Exercise requirements — For this exercise, restate word for word only the lines from the first line of the data to the line containing "ML-r2SCAN | 37 |".

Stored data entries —
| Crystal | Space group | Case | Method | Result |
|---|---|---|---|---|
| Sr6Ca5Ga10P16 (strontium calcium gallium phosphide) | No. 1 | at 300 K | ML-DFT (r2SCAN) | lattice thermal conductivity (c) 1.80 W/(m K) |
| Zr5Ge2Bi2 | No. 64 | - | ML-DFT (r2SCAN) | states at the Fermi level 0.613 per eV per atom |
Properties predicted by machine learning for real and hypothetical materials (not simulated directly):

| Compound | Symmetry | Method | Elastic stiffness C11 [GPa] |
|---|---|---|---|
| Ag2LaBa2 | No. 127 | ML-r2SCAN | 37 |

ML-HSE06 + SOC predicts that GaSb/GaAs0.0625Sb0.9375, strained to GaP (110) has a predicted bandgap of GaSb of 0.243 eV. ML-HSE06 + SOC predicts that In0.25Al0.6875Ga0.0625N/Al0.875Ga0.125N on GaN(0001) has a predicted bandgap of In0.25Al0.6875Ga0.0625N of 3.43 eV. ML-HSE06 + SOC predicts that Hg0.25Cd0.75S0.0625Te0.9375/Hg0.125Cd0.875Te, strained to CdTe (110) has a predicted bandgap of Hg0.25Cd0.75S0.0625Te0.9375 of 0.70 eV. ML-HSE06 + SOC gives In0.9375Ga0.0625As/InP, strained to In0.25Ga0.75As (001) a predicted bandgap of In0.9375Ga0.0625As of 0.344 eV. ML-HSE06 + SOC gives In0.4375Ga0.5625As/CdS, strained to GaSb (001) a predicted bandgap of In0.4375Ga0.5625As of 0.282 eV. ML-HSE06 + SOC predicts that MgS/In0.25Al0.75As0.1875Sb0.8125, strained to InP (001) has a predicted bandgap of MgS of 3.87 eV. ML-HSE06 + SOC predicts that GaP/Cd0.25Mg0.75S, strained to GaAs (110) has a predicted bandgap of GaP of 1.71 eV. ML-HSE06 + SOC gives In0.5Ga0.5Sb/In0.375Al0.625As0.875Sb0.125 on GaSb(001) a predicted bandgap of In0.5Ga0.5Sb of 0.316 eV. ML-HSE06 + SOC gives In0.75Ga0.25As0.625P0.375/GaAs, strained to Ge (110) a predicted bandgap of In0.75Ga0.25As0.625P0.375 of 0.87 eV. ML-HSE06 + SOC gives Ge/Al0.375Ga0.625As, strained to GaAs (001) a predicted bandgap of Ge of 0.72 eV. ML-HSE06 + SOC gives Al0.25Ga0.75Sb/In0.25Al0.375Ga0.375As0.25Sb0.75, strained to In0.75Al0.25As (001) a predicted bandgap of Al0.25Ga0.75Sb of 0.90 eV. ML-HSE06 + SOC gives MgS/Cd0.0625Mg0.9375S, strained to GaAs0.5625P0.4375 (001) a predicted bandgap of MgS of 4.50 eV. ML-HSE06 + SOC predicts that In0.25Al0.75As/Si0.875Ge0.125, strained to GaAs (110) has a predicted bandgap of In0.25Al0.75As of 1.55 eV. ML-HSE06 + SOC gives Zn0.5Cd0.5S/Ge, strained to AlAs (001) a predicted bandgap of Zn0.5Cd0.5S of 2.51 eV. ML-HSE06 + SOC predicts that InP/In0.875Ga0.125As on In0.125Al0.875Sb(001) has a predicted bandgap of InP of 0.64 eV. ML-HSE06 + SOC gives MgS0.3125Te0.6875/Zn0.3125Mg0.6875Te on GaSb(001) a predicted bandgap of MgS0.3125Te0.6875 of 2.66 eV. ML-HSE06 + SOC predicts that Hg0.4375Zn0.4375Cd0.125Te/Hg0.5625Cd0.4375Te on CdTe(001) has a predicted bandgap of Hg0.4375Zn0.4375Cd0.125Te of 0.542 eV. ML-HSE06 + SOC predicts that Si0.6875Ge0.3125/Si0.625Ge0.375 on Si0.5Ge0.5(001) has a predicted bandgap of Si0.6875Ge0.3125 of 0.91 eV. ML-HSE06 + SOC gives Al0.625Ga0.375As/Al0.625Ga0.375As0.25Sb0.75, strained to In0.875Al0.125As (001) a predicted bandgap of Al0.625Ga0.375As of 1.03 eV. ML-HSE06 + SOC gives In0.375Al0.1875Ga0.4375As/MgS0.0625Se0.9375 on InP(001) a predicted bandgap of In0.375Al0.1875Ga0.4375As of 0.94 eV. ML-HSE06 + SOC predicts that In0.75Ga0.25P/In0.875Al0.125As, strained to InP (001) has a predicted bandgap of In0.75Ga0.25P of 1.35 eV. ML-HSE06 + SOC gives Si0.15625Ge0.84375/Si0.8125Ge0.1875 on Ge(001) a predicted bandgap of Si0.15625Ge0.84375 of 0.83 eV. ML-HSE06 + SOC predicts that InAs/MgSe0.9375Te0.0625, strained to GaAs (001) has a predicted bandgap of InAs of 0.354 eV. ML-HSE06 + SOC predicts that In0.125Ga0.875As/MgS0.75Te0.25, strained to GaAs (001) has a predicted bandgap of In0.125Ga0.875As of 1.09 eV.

Output —
| Crystal | Space group | Case | Method | Result |
|---|---|---|---|---|
| Sr6Ca5Ga10P16 (strontium calcium gallium phosphide) | No. 1 | at 300 K | ML-DFT (r2SCAN) | lattice thermal conductivity (c) 1.80 W/(m K) |
| Zr5Ge2Bi2 | No. 64 | - | ML-DFT (r2SCAN) | states at the Fermi level 0.613 per eV per atom |
Properties predicted by machine learning for real and hypothetical materials (not simulated directly):

| Compound | Symmetry | Method | Elastic stiffness C11 [GPa] |
|---|---|---|---|
| Ag2LaBa2 | No. 127 | ML-r2SCAN | 37 |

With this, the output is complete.